■ **Instructions for the task**
Give back all of the data verbatim.

+---+

Simulation summary

Formula  Case  Theory  CQ(⁶⁹Ga) [MHz]  net spin within the atom's Voronoi cell [electrons]
GaN  Al–vacancy defect pair (Al_Ga–V_Ga), charge 0, spin 3/2, about Cs symmetry, nucleus: Ga with 4 N at 1.93 to 1.95 Å, 1.93 Å from the atom with the most spin, mean of 2 alike  PBEsol on HSE06 geometries  -7.50  0.001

* BiSbSe4 (space group P-1, No. 2): DFT (LDA) (remark: doubtful: it includes the strain energy of another functional's geometry) energy of mixing from SbSe2 and BiSe2 in the C2/m structure 0.518 meV/atom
Computed values

We ran r²SCAN on Ga3MgSc5 (P6_3/mcm) and found that its enthalpy of formation is -0.54 eV/atom. We ran r²SCAN on La4CoCu2 (C2/m) and found that its enthalpy of formation is -0.03 eV/atom. When Ca6Ga5Mg (Cmmm) is calculated with r²SCAN, the enthalpy of formation is -0.42 eV/atom. When AlFeIr2 (P4/mmm) is calculated with r²SCAN, the enthalpy of formation is -0.60 eV/atom.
[r2SCAN+rVV10 with HSE06 band edges] FePt(101)/CaTe(100) interface (remark: this method failed a lab check: a barrier's change between two metals on one substrate): electron barrier = 0.875 eV, hole barrier = 1.15 eV
[r2SCAN+rVV10] Au(111) on Si2CN4(100) (remark: this method failed a lab check: work of separation): work of separation = 0.849 J/m²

{"formula": "SnSc2S", "sg": "No. 166", "xc": "r2SCAN meta-GGA", "calculated band-gap energy [eV]": 0.0}
{"formula": "LuOAt", "sg": "No. 129", "xc": "HSE06 hybrid DFT", "calculated band-gap energy [eV]": 3.4}
{"formula": "C6H6AgN3O4", "sg": "No. 14", "xc": "HSE06 hybrid DFT", "calculated band-gap energy [eV]": 4.9}
{"formula": "Ti8GaGe2", "sg": "C2/m", "xc": "r2SCAN meta-GGA", "calculated band-gap energy [eV]": 0.0}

Simulation summary

Sc6InAlN8 (space group R3m) by PET-OMat-S+D3(BJ) (machine-learned potential) → cell volume per atom 11.0 Å³/atom
ZnCuAuAg (space group Pmmm) by HSE (remark: doubtful: it includes the strain energy of another functional's geometry) → ΔHf -0.10 eV per atom
InScY2N4 (space group Pmmm) by r²SCAN (remark: without LO-TO splitting) → highest phonon wavenumber at q = 0 (without LO–TO splitting) 605 cm^-1
Na2SrBiF (space group P4/mmm) by PET-MAD-S 1.6 (machine-learned potential) → Voigt–Reuss–Hill shear modulus 28.36 GPa, E_VRH 68.14 GPa, elastic stiffness constant C11 85.22 GPa, elastic stiffness constant C12 16.19 GPa, elastic stiffness constant C13 16.39 GPa, elastic stiffness constant C33 74.59 GPa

DFT results

| Crystal | Space group | Method | Result |
|---|---|---|---|
| ZrTaO3F3 | Pnma | r²SCAN | net spin moment 0.00 Bohr magnetons per atom |
| Rb2CaMgH6 | P4/mmm | r²SCAN | ΔHf -0.41 eV per atom |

Calculated properties

GeSi3O8 in Cmmm / DFT-PBEsol / first-shell Si bond distance (max.): 1.847 Å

Computed values

compound, symmetry, functional, result
monoclinic ordered AlSiTe0.5S0.5, No. 10, r²SCAN+rVV10, average volume per atom 24 Å³ per atom
monoclinic LaN4Sr, No. 5, r²SCAN+SOC, average volume per atom 15 Å³ per atom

+---+

■ **Exercise result**
Simulation summary

Formula  Case  Theory  CQ(⁶⁹Ga) [MHz]  net spin within the atom's Voronoi cell [electrons]
GaN  Al–vacancy defect pair (Al_Ga–V_Ga), charge 0, spin 3/2, about Cs symmetry, nucleus: Ga with 4 N at 1.93 to 1.95 Å, 1.93 Å from the atom with the most spin, mean of 2 alike  PBEsol on HSE06 geometries  -7.50  0.001

* BiSbSe4 (space group P-1, No. 2): DFT (LDA) (remark: doubtful: it includes the strain energy of another functional's geometry) energy of mixing from SbSe2 and BiSe2 in the C2/m structure 0.518 meV/atom
Computed values

We ran r²SCAN on Ga3MgSc5 (P6_3/mcm) and found that its enthalpy of formation is -0.54 eV/atom. We ran r²SCAN on La4CoCu2 (C2/m) and found that its enthalpy of formation is -0.03 eV/atom. When Ca6Ga5Mg (Cmmm) is calculated with r²SCAN, the enthalpy of formation is -0.42 eV/atom. When AlFeIr2 (P4/mmm) is calculated with r²SCAN, the enthalpy of formation is -0.60 eV/atom.
[r2SCAN+rVV10 with HSE06 band edges] FePt(101)/CaTe(100) interface (remark: this method failed a lab check: a barrier's change between two metals on one substrate): electron barrier = 0.875 eV, hole barrier = 1.15 eV
[r2SCAN+rVV10] Au(111) on Si2CN4(100) (remark: this method failed a lab check: work of separation): work of separation = 0.849 J/m²

{"formula": "SnSc2S", "sg": "No. 166", "xc": "r2SCAN meta-GGA", "calculated band-gap energy [eV]": 0.0}
{"formula": "LuOAt", "sg": "No. 129", "xc": "HSE06 hybrid DFT", "calculated band-gap energy [eV]": 3.4}
{"formula": "C6H6AgN3O4", "sg": "No. 14", "xc": "HSE06 hybrid DFT", "calculated band-gap energy [eV]": 4.9}
{"formula": "Ti8GaGe2", "sg": "C2/m", "xc": "r2SCAN meta-GGA", "calculated band-gap energy [eV]": 0.0}

Simulation summary

Sc6InAlN8 (space group R3m) by PET-OMat-S+D3(BJ) (machine-learned potential) → cell volume per atom 11.0 Å³/atom
ZnCuAuAg (space group Pmmm) by HSE (remark: doubtful: it includes the strain energy of another functional's geometry) → ΔHf -0.10 eV per atom
InScY2N4 (space group Pmmm) by r²SCAN (remark: without LO-TO splitting) → highest phonon wavenumber at q = 0 (without LO–TO splitting) 605 cm^-1
Na2SrBiF (space group P4/mmm) by PET-MAD-S 1.6 (machine-learned potential) → Voigt–Reuss–Hill shear modulus 28.36 GPa, E_VRH 68.14 GPa, elastic stiffness constant C11 85.22 GPa, elastic stiffness constant C12 16.19 GPa, elastic stiffness constant C13 16.39 GPa, elastic stiffness constant C33 74.59 GPa

DFT results

| Crystal | Space group | Method | Result |
|---|---|---|---|
| ZrTaO3F3 | Pnma | r²SCAN | net spin moment 0.00 Bohr magnetons per atom |
| Rb2CaMgH6 | P4/mmm | r²SCAN | ΔHf -0.41 eV per atom |

Calculated properties

GeSi3O8 in Cmmm / DFT-PBEsol / first-shell Si bond distance (max.): 1.847 Å

Computed values

compound, symmetry, functional, result
monoclinic ordered AlSiTe0.5S0.5, No. 10, r²SCAN+rVV10, average volume per atom 24 Å³ per atom
monoclinic LaN4Sr, No. 5, r²SCAN+SOC, average volume per atom 15 Å³ per atom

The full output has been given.